[Your task]:
Look through the records below for the line with "Q: What does r2SCAN give for MgZnO2". Return that line and each one after it up to and including the line with "A: The m<sub>e</sub>* is 0.32 m_e.", exactly.

Data to examine START

OH-terminated amorphous SiO2 (4.1 OH nm⁻²), ethanol adsorbed, 1.45 nm² of surface per supercell / r²SCAN+rVV10 (remark: not checked against measurements; one patch of a glass that a learned potential made; the slab has a lower form) / molecular E_ads, negative for exothermic adsorption -1.00 eV
tetragonal polymorph of Hf0.25Zr0.75O2 (P42/nmc), unstressed, disorder represented by a single Zr24Hf8O64 quasirandom cell / r²SCAN+rVV10 (remark: this method missed its lab check) / relative energy with respect to the ferroelectric Pca2_1 phase 40.3 meV per formula unit
cyclo[CH(O)CH2CHCHCHCH2CH2CH] adsorbed on Cu(111) / rev-vdW-DF2 / d_min(O–Cu), adsorbate O to surface Cu 1.99 Å / d_min(C–Cu), adsorbate C to surface Cu 2.03 Å / d(O–C) in the adsorbate 1.43 Å / longest C-C bond length in the adsorbate 1.54 Å
bare (100)-oriented silicon surface with asymmetric dimers in a primitive (2×2) pattern, reacted SiH(NMe2)3 (split into C4H13N2Si (on Si) and C2H6N (on Si)), surface concentration Γ = 0.85 nm⁻² / r²SCAN on r²SCAN+rVV10 geometries (remark: other products may be lower) / ΔE_vac relative to the adsorbate-free surface -1.47 eV
isolated Ti atom on a single WSe2 layer, unreacted with the surface / PBEsol (remark: the same calculation in r2SCAN+rVV10 missed its lab check) / binding energy relative to the free atom (positive = bound) 2.10 eV
SiF adsorbed on silicon-terminated C54-TiSi2(111) after deposition of 17.6 at./nm² of silicon, slab area 1.36 × 10⁻¹⁴ cm² per cell / r²SCAN+rVV10//rev-vdW-DF2 (remark: the same calculation in rev-vdW-DF2 missed its lab check on clean surfaces; the surface itself rearranges; the layer rearranges into a lower form than its reference; an adsorbed state may be short-lived; the layer has a lower arrangement that the search missed; the search may have missed a lower arrangement of the layer) / adsorption energy relative to that on the clean surface (positive = destabilized) -0.51 eV
InN (P63mc), Si on In's site at the I1 stacking fault on (0001), charge +1 / PBEsol on r²SCAN geometries (remark: not checked against measurements) / dopant segregation energy at the site closest to the fault plane, taken from the side of the polar fault with the lower dopant energy, negative values meaning segregation is favored 0.026 eV / dopant segregation energy at the most favorable site near the fault, taken from the side of the polar fault with the lower dopant energy, negative values meaning segregation is favored 0.006 eV
single Bi atom on freestanding monolayer h-BN with a divacancy / r²SCAN+rVV10 (remark: this method missed its lab check) / adsorption energy at the most stable site, relative to the isolated atom (positive = bound) 4.93 eV / E_TS − E_free atom for penetration through the sheet -2.26 eV / formation energy at the most stable site, referenced to bulk Bi -2.38 eV / energy change on moving one Bi atom from the bulk to the transition state for crossing the sheet 0.29 eV / energy at the global minimum site vs. adatom on the pristine sheet -4.75 eV / energy difference between the penetration transition state and an adatom on the pristine sheet, positive if the transition state is higher -2.08 eV
N substituting for O at the 180° domain wall on (110) in ferroelectric orthorhombic (Pca2_1) Hf0.5Zr0.5O2, with the tetragonal pattern reversed and the polar layers in register, cations ordered in planes that alternate along c, charge -1, defect at (0.25, 0.25, 0.25) of the non-polar parent's cell, 4-fold O site, one defect per 74 Å² of wall / LDA on r²SCAN+rVV10 geometries (remark: not checked against measurements; uncorrected for its images' field, which can attract the wall) / E_b to the domain wall (positive if attractive) -0.003 eV / abs(ΔE) between the two domains 0.021 eV
the gas-phase ion-pair formation e⁻ + CHF2OCH3 → CHF2⁻ + OCH3⁺ (rearranged) + e⁻, parent molecule: difluoromethyl methyl ether / r²SCAN-D4//ωB97X-D3(BJ) (remark: not checked against measurements) / reaction threshold energy from thermochemistry at 0 K 10.92 eV
hydrogen at the Σ9 (221)[1-10] symmetric tilt grain boundary in fcc iridium, 0.89 nm² per solute atom / RPBE (remark: only its sign in r2SCAN was checked against measurements) / free-surface minus interface segregation energy per solute atom (Rice-Wang, negative = embrittling), with the solute at its as-cleaved surface site -0.75 eV
IGZO (P2/m), interstitial sodium (Na_i) diffusion, with its cations ordered, path: the lowest for long-range travel along one line, charge +1 / HSE06 (remark: a rival form or path lies close; not checked against measurements) / lowest principal component of the activation elastic dipole tensor, transition state minus the orientation average of the ground state (positive if the crystal expands) -0.1 eV / middle eigenvalue of ΔP = P_saddle − ⟨P_ground state⟩, with ⟨ ⟩ the average over orientations (positive for lattice expansion) 6.0 eV / largest principal value of the saddle-point elastic dipole tensor relative to the orientationally averaged ground-state dipole tensor (positive for lattice expansion) 10.9 eV
alpha-alumina, antimony replacing aluminum, charge -3, spin 1/2, about C1 symmetry, nucleus: O with 4 Al at 1.82 to 2.00 Å, 3.0 Å from the atom with the most spin / HSE06 (remark: this charge is never the stable one) / ¹⁷O hyperfine coupling (A_xx + A_yy + A_zz)/3 -98.1 MHz / oxygen-17 anisotropic hyperfine constant b, defined by A∥ = a + 2b -7.37 MHz / quadrupolar coupling constant χ of oxygen-17 2.26 MHz / nuclear quadrupole coupling asymmetry η 0.11 / spin density integrated over the atom's Voronoi cell 0.083 electrons / s contribution to the site's PAW-sphere spin magnetisation 0.010 electrons
niobium trialuminide (I4/mmm), off-center H on the Al site, Al 4d site, D0_22 structure / PBEsol + defect scattering theory (remark: not checked against measurements; only the initial slope, as a whole at.% may add far less; may not be converged with the cell's size) / Tr(Δρ_0)/(3c) (c → 0) 76.9 μΩ cm per at.%
gas-phase dissociation AlCl(NMe3) → AlCl + NMe3 / B2GP-PLYP-D3(BJ)//ωB97X-D3(BJ) (remark: not checked against measurements) / BDE(0 K) 0.64 eV
gas-phase dissociative electron attachment e⁻ + V(O)Me → VMe + O⁻ / CCSD(T)//ωB97X-D3(BJ) (remark: not checked against measurements; some of this molecule's thresholds have a large triples correction) / reaction threshold energy from thermochemistry at 0 K 5.34 eV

First-principles data

Q: What does r2SCAN give for SrSnS<sub>2</sub> [R-3m, No. 166]?
A: The m<sub>e</sub>* is 0.29 m_e.

Q: What does r2SCAN give for Ca<sub>3</sub>Ti<sub>2</sub>O<sub>7</sub> [Imm2, No. 44]?
A: The m<sub>e</sub>* is 0.74 m_e.

Task: estimate the PBEsol+U result for BeZn<sub>2</sub>SeTe<sub>2</sub> [P3m1, No. 156].
Answer: m<sub>e</sub>* 0.13 m_e

Task: estimate the LDA result for AlS [P63/mmc].
Answer: m<sub>e</sub>* 0.51 m_e

Q: What does r2SCAN give for BaCa<sub>2</sub>InO<sub>4</sub>F [I4/mcm, No. 140] (cell parameters taken from BaCa<sub>2</sub>GaO<sub>4</sub>F)?
A: The m<sub>e</sub>* is 0.51 m_e.

Q: What does GLLB-SC give for B2PN [I-42d] (remark: doubtful)?
A: The m<sub>e</sub>* is 0.35 m_e.

Task: estimate the AM05 result for MgAlInSiO<sub>6</sub> [R3, No. 146].
Answer: m<sub>e</sub>* 0.36 m_e

Q: What does rVV10 give for C<sub>28</sub>H<sub>24</sub>N<sub>2</sub>O<sub>4</sub>S<sub>4</sub> [P-1, No. 2] (under an applied pressure of 2 GPa) (remark: doubtful: the cell isn't fully relaxed)?
A: The m<sub>e</sub>* is 1.65 m_e.

Task: estimate the r2SCAN result for TiMoNbO<sub>6</sub> [P-31c, No. 163] (remark: not the ground state).
Answer: m<sub>e</sub>* 0.70 m_e

Task: estimate the HLE16 result for β-lithium nitride (sheared by +4.5% between the [11-20] and [1-100] axes).
Answer: m<sub>e</sub>* 0.43 m_e

Q: What does r²SCAN+rVV10 give for Ta<sub>4</sub>Os<sub>2</sub>NiPdSn<sub>4</sub> [I-4, No. 82] (+3% equibiaxial strain in (001)) (remark: doubtful)?
A: The m<sub>e</sub>* is 0.83 m_e.

Q: What does r2SCAN give for CuAgSbO<sub>3</sub> [Pc, No. 7]?
A: The m<sub>e</sub>* is 1.89 m_e.

Task: estimate the LDA result for perfluoropentacene [P2<sub>1</sub>/c, No. 14] (-3% (010) biaxial strain, out-of-plane dimension fixed).
Answer: m<sub>e</sub>* 2.30 m_e

Q: What does r2SCAN give for BaSrAl<sub>4</sub>O<sub>8</sub> [P-31m, No. 162]?
A: The m<sub>e</sub>* is 0.41 m_e.

Q: What does r2SCAN give for La<sub>2</sub>S<sub>2</sub>HF [Ama2, No. 40]?
A: The m<sub>e</sub>* is 0.48 m_e.

Q: What does r²SCAN+D3(BJ) give for La<sub>3</sub>TiO<sub>4</sub>Cl<sub>5</sub> [Pnma, No. 62] (-1% equibiaxial strain in (100))?
A: The m<sub>e</sub>* is 2.29 m_e.

Task: estimate the LDA result for CaTl2I4 [C2/m].
Answer: m<sub>e</sub>* 0.44 m_e

Task: estimate the r2SCAN result for Ba<sub>4</sub>Al<sub>2</sub>Ge<sub>2</sub>AsP [Pm, No. 6].
Answer: m<sub>e</sub>* 0.44 m_e

Q: What does HLE16 give for Zn<sub>2</sub>Hg<sub>2</sub>SeTe<sub>3</sub> [Cm, No. 8]?
A: The m<sub>e</sub>* is 0.06 m_e.

Task: estimate the HSE12s+SOC result for Hg<sub>2</sub>Zn<sub>5</sub>Te<sub>7</sub> [I-4m2, No. 119].
Answer: m<sub>e</sub>* 0.09 m_e

Q: What does optB86b-vdW give for Ga<sub>5</sub>PAs<sub>3</sub>Sb [Imm2, No. 44] (remark: doubtful: the gap is so narrow that the bands may be inverted)?
A: The m<sub>e</sub>* is 0.02 m_e.

Task: estimate the r2SCAN result for lead dioxide [I4/m, No. 87].
Answer: m<sub>e</sub>* 0.29 m_e

Q: What does MS2 give for InGaMgO4 [R3m]?
A: The m<sub>e</sub>* is 0.25 m_e.

Task: estimate the PBEsol result for SrCaO<sub>2</sub> [R-3m, No. 166] (+2% equibiaxial strain in (0001)).
Answer: m<sub>e</sub>* 0.53 m_e

Q: What does HSE06 give for Mg<sub>2</sub>ScBiO<sub>6</sub> [R3, No. 146]?
A: The m<sub>e</sub>* is 0.56 m_e.

Experiment gives unstrained Bi2Se3 (R-3m) an electron mass of 0.16 m_e (density-of-states, from transport, extrapolated to band edge).
Q: What does PBEsol give for orthorhombic bismuth(III) selenide (sheared by +2.25% between the [010] and [001] axes)?
A: The m<sub>e</sub>* is 0.19 m_e.

Q: What does vdW-DF-C09 give for beta-vanadium(V) oxide [P2<sub>1</sub>/m, No. 11] (remark: doubtful)?
A: The m<sub>e</sub>* is 1.00 m_e.

Task: estimate the PBEsol+D3(BJ) result for BaSrSbI [R3m, No. 160].
Answer: m<sub>e</sub>* 0.33 m_e

Task: estimate the r2SCAN result for Ga<sub>5</sub>N<sub>2</sub>P<sub>2</sub>As [Imm2, No. 44].
Answer: m<sub>e</sub>* 0.11 m_e

Task: estimate the PBEsol result for SnGeSc4S8 [R3m].
Answer: m<sub>e</sub>* 0.81 m_e

Q: What does r2SCAN give for MgZnO2 [C2/m] (at 16 GPa) (remark: doubtful: the pseudopotential, basis or grid may have caused an error)?
A: The m<sub>e</sub>* is 0.32 m_e.

Task: estimate the r²SCAN+D3(BJ) result for C<sub>16</sub>H<sub>12</sub>N<sub>8</sub>Se<sub>2</sub> [P-1, No. 2] (remark: doubtful).
Answer: m<sub>e</sub>* 5.86 m_e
{"compound": "trigonal Hf3Se4Te2", "space_group": "P-3m1", "system": "Br substitutional on Te (BrTe), 1 in every 8 substituted", "method": "PET-OMat-S (machine-learned potential)", "remark": "doubtful: it includes the strain energy of another functional's geometry", "energy of substitution [eV]": -0.82}
{"compound": "tetragonal SnCuAg (1 0 0)", "space_group": "I4/mmm", "system": "slab thickness = 8.2 Å", "method": "r2SCAN", "DOS within ~0.2 eV of EF [states/eV per atom]": 0.344}
{"compound": "SnGeO4", "space_group": "I41/a", "system": "(001) surface, 10.7 Å film", "method": "r2SCAN", "surface energy per unit area [J/m^2]": 0.66}
{"compound": "HfZrO4", "space_group": "P21/m", "system": "(010) surface, 7.2 Å film", "method": "HSE06@PBE", "computed band gap Eg [eV]": 5.44}
{"compound": "Hg2K", "system": "(110)-oriented slab, thickness t ≈ 9 Å", "method": "WC", "work function φ [eV]": 2.82}
{"compound": "In2AlSb3", "space_group": "I-4m2", "method": "PBEsol", "atomic volume [Å3/atom]": 32.7}
{"compound": "PbSnSeTe", "space_group": "R3m", "system": "(11-20) surface, 6.6 Å film", "method": "PBEsol", "surface energy per unit area [J/m^2]": 0.45}
{"compound": "MgO", "system": "(001)-oriented slab, thickness t ≈ 10 Å", "method": "HSE06", "E_vac − E_CBM [eV]": 1.39}
{"compound": "orthorhombic MoWGe2Si2 (0 1 0)", "space_group": "Cmmm", "system": "slab thickness = 4.0 Å", "method": "PBE", "surface energy per unit area [J/m^2]": 1.74}
{"compound": "trigonal HfSSe", "space_group": "P3m1", "system": "2D slab, 3 layers thick", "method": "PBE", "E_vac − E_CBM [eV]": 5.16}
{"compound": "C54 TiGe2 (0 0 1)", "system": "slab thickness = 6.5 Å", "method": "PBEsol", "work function φ [eV]": 4.14}
{"compound": "theta-Al2Cu", "space_group": "I4/mcm", "system": "Li substituting for Cu, 1 in 8", "method": "rVV10", "DOS within ~0.4 eV of EF [states/eV per atom]": 0.341}
{"compound": "rock-salt TiN", "space_group": "Fm-3m", "method": "r2SCAN", "DOS within ~0.2 eV of EF [states/eV per atom]": 0.413, "mean Fermi velocity ⟨vF⟩ [10⁵ m/s]": 7.244}
{"compound": "monoclinic SiGe3O8", "space_group": "C2", "method": "MACE-MPA-0 (machine-learned potential)", "atomic volume [Å3/atom]": 15.9}
{"compound": "phi-In2Ag", "space_group": "I4/mcm", "system": "neutral antisite In on the Ag sublattice (InAg), cell size N_atoms = 24", "method": "PBEsol", "DOS within ~0.4 eV of EF [states/eV per atom]": 0.384}
{"compound": "rhombohedral AlGa2In2Sb5 (11-20)", "space_group": "R3m", "system": "slab thickness = 9.0 Å", "method": "r2SCAN", "surface energy per unit area [J/m^2]": 0.47}
{"compound": "hexagonal NbTaN2", "space_group": "P-6", "method": "PBE", "computed band gap Eg [eV]": 0.00}
{"compound": "NbW2S3Se3", "space_group": "Cm", "system": "sheet, 1 layer", "method": "r2SCAN+D3(BJ)-ATM", "work function φ [eV]": 5.63}
{"compound": "tetragonal Mg4P2Se", "space_group": "P4/mmm", "system": "Ag substitutional on Mg (AgMg) (next to 2 P and 2 Se), 1 in every 16 substituted", "method": "PBE", "length of lattice vector a [Å]": 5.387, "cell length c [Å]": 5.278, "average nearest-neighbor distance at the 4-coordinate dopant site [Å]": 2.741, "relative variation of the volume per atom [%]": 0.831}
{"compound": "monoclinic SnSiGe2O8", "space_group": "C2", "method": "r2SCAN", "conduction-band effective mass [m_0]": 0.53}
{"compound": "CuInAl4S8", "space_group": "R3m", "system": "neutral S vacancy (next to 3 Al and 1 In), 28-atom cell, from the pure elements", "method": "PBE", "E_f [eV]": 2.81}
{"compound": "AlSb2BiTe5", "space_group": "P3m1", "system": "neutral Te vacancy (site 3 of 5), 36-atom cell", "method": "rev-vdW-DF2", "average outward displacement of the defect's nearest neighbors [Å]": -0.366, "maximum atomic displacement in the host lattice [Å]": 0.367}
{"compound": "GeSi3", "space_group": "P3m1", "system": "P substituting for Si (site 8 of 12), 1 in 48", "method": "PBEsol", "length of lattice vector a [Å]": 3.867, "cell length c [Å]": 25.41, "average nearest-neighbor distance at the 4-coordinate dopant site [Å]": 2.350, "relative variation of the volume per atom [%]": -0.270}
{"compound": "cubic GaAlAu (1 1 0)", "space_group": "F-43m", "system": "slab thickness = 4.3 Å", "method": "WC", "DOS within ~0.2 eV of EF [states/eV per atom]": 0.460}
Computed values

Formula, System, Method, Remark, Result
the reaction SiCl2OCH(CH3)2* → CH3CH(CH3)O* + SiCl2* on Si-terminated C54-TiSi2(111), -, RPBE//rev-vdW-DF2, -, activation barrier relative to the adsorbed reactant 0.55 eV
the reaction Rh(C2H4)2(Cp)* → Rh(C2H4)2* + (Cp)* on Rh(111) precovered with 12.7 H per nm², 1.57 nm² cell, optB88-vdW//rev-vdW-DF2, the same calculation in rev-vdW-DF2 missed its lab check on clean surfaces' barriers; DFT didn't follow the whole path; the saddle is mainly another motion than the bond's breaking, activation barrier relative to the adsorbed reactant 0.51 eV
the reaction Al(C2H5)3I* → Al(C2H5)2I* + C2H5* on Al-terminated Al3Ti(110), -, rev-vdW-DF2, this method missed its lab check; the saddle is mainly another motion than the bond's breaking, activation barrier relative to the adsorbed reactant 0.35 eV
the reaction HCHO* → HCO* + H* on Si-terminated NiSi2(111), -, RPBE//rev-vdW-DF2, -, activation barrier relative to the adsorbed reactant 1.44 eV; E_TS relative to the gas-phase reactant 0.54 eV
surface reaction CHCCHCH(C)O_ads → CHCCH_ads + CCHO_ads over Mo(111), -, rev-vdW-DF2, this method missed its lab check, activation barrier relative to the adsorbed reactant 0.57 eV
decomposition AlH(CH3)I* → Al(CH3)I* + H* over Al-terminated γ-TiAl(110), -, rev-vdW-DF2, this method missed its lab check; the saddle has no imaginary mode on a rigid slab; the saddle is mainly another motion than the bond's breaking, activation barrier relative to the adsorbed reactant 0.01 eV; E_TS relative to the gas-phase reactant -1.89 eV
CH2CHC(CCH)CHC* dissociation to CHCHC(CCH)CHC* + H* at the (10-15) surface of ruthenium, -, rev-vdW-DF2, this method missed its lab check, activation barrier relative to the adsorbed reactant 0.55 eV
NHNH* dissociation to NHN* + H* at the (211) surface of iridium, -, RPBE//rev-vdW-DF2, -, activation barrier relative to the adsorbed reactant 1.30 eV; E_TS relative to the gas-phase reactant -1.02 eV
"loss of one H atom from adsorbed CH3CH(CH3)NCH2 to the Al/Co-terminated CoAl(110) surface, leaving CH3CH(CH3)NCH* and H*", -, optB88-vdW//rev-vdW-DF2, the same calculation in rev-vdW-DF2 missed its lab check, activation barrier relative to the adsorbed reactant 0.06 eV; E_TS relative to the gas-phase reactant -1.96 eV
elementary step SiI3N(CH3)2* + * → SiI2N(CH3)2* + I* on NbSi2(10-12) with Si termination, -, RPBE//rev-vdW-DF2, "further bonds break past the saddle; the reactant is unbound in this method, so this means little", activation barrier relative to the adsorbed reactant 0.11 eV
the reaction SiHBr2* → SiHBr* + Br* on Si-terminated ZrSi2(021) (axes c < a < b), -, optB88-vdW//rev-vdW-DF2, the same calculation in rev-vdW-DF2 missed its lab check, activation barrier relative to the adsorbed reactant 0.57 eV
reaction H2* → 2 H* on Al-terminated RuAl(100) precovered with 14.9 F per nm², simulation cell of 1.07 nm² in the surface plane, RPBE//rev-vdW-DF2, the surface itself rearranges, "activation barrier relative to the adsorbed reactant 2.00 eV; reverse E_a relative to isolated adsorbed products 2.42 eV; E_TS relative to the gas-phase reactant 2.00 eV; change in apparent activation energy relative to the clean surface, both measured from the gas phase 1.02 eV"
Al(CH3)2BrCl* → Al(CH3)BrCl* + CH3* on Al-terminated Al3Ta(110), -, rev-vdW-DF2, "this method missed its lab check; only an estimate, as no saddle converged", activation barrier relative to the adsorbed reactant 0.90 eV
the reaction Rh(CH3NC(CH3)NCH2)(CO)2* → Rh(CO)2* + CH3NC(CH3)NCH2* on Al/Rh-terminated RhAl(110), -, rev-vdW-DF2, this method missed its lab check, activation barrier relative to the adsorbed reactant 0.23 eV
the reaction CH2NH2* → CHNH2* + H* on Si-terminated tetragonal WSi2(112), -, RPBE//rev-vdW-DF2, "the barrier may be too low, as DFT didn't follow the whole path", activation barrier relative to the adsorbed reactant 1.23 eV
elementary step *SiClN(C(CH3)(NCH(CH3)2))(CH(CH3)2) → *SiN(C(CH3)(NCH(CH3)2))(CH(CH3)2) + *Cl on the Ni/Si termination of NiSi(111), -, rev-vdW-DF2, this method missed its lab check; the surface itself rearranges, activation barrier relative to the adsorbed reactant 0.32 eV
"surface reaction SiI2OCH(CH2N(CH3)2)(CH3)(ads) → dmap(ads) + SiI2(ads) on δ-Ni2Si(100) (Ni termination, b < a < c)", dmap: 1-dimethylamino-2-propoxide, optB88-vdW//rev-vdW-DF2, "the same calculation in rev-vdW-DF2 missed its lab check; a lower path, on which other bonds change too, may exist", activation barrier relative to the adsorbed reactant 1.24 eV
"loss of one F atom from adsorbed SiClF3 to the Co/Si-terminated CoSi(100) surface, leaving SiClF2* and F*", -, optB88-vdW//rev-vdW-DF2, "the same calculation in rev-vdW-DF2 missed its lab check; only an estimate, as no saddle converged", activation barrier relative to the adsorbed reactant 0.61 eV; E_TS relative to the gas-phase reactant 0.14 eV
CH3C(CH)NC(CH3)NC(CH2)CH2* dissociation to CH3C(C)NC(CH3)NC(CH2)CH2* + H* at the (111) surface of copper, -, RPBE//rev-vdW-DF2, -, activation barrier relative to the adsorbed reactant 1.97 eV
SiHF(ads) → SiH(ads) + F(ads) on Si-terminated IrSi(011) (axes b < a < c), -, optB88-vdW//rev-vdW-DF2, the same calculation in rev-vdW-DF2 missed its lab check, activation barrier relative to the adsorbed reactant 0.38 eV
dissociation step *CHCHCHCHCCHCHCH → *CHCHCHCHC + *CHCHCH on the Al-terminated (001) facet of theta-phase CuAl2, -, optB88-vdW//rev-vdW-DF2, the same calculation in rev-vdW-DF2 missed its lab check; the surface itself rearranges, activation barrier relative to the adsorbed reactant 0.96 eV
the reaction CH3NCCH2* → CH2CNCH2* + H* on Si-terminated CoSi2(111), -, r2SCAN+rVV10//rev-vdW-DF2, the same calculation in rev-vdW-DF2 missed its lab check, activation barrier relative to the adsorbed reactant 1.58 eV; E_TS relative to the gas-phase reactant -1.17 eV
"SiCl* + * → Cl* + Si* on Ni(111), with * a surface site", -, r2SCAN+rVV10//rev-vdW-DF2, the same calculation in rev-vdW-DF2 missed its lab check, activation barrier relative to the adsorbed reactant 0.59 eV
"*MoOI2 → *MoI2 + *O on t-MoSi2(112) (tetragonal phase, Si-terminated)", -, optB88-vdW//rev-vdW-DF2, the same calculation in rev-vdW-DF2 missed its lab check, activation barrier relative to the adsorbed reactant 0.34 eV
the reaction RhCp(CO)* → Rh(Cp)* + CO* on Si-terminated MnP-type RhSi(011) (axes b < a < c), -, optB88-vdW//rev-vdW-DF2, the same calculation in rev-vdW-DF2 missed its lab check, activation barrier relative to the adsorbed reactant 0.03 eV
"loss of one H atom from adsorbed CHNH to the N/Ti-terminated TiN(100) surface, leaving HCN* and H*", -, r2SCAN+rVV10//rev-vdW-DF2, the same calculation in rev-vdW-DF2 missed its lab check, activation barrier relative to the adsorbed reactant 1.59 eV
"elementary step *SiI2OC(CH3)(CHC(CH3)(O)) → *acac + *SiI2 over PtSi(011) (Si-terminated, cell with b < a < c)", acac: acetylacetonate, optB88-vdW//rev-vdW-DF2, the same calculation in rev-vdW-DF2 missed its lab check; a much lower path may exist, activation barrier relative to the adsorbed reactant 1.61 eV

Data to examine END

[Reply to the exercise]:
Q: What does r2SCAN give for MgZnO2 [C2/m] (at 16 GPa) (remark: doubtful: the pseudopotential, basis or grid may have caused an error)?
A: The m<sub>e</sub>* is 0.32 m_e.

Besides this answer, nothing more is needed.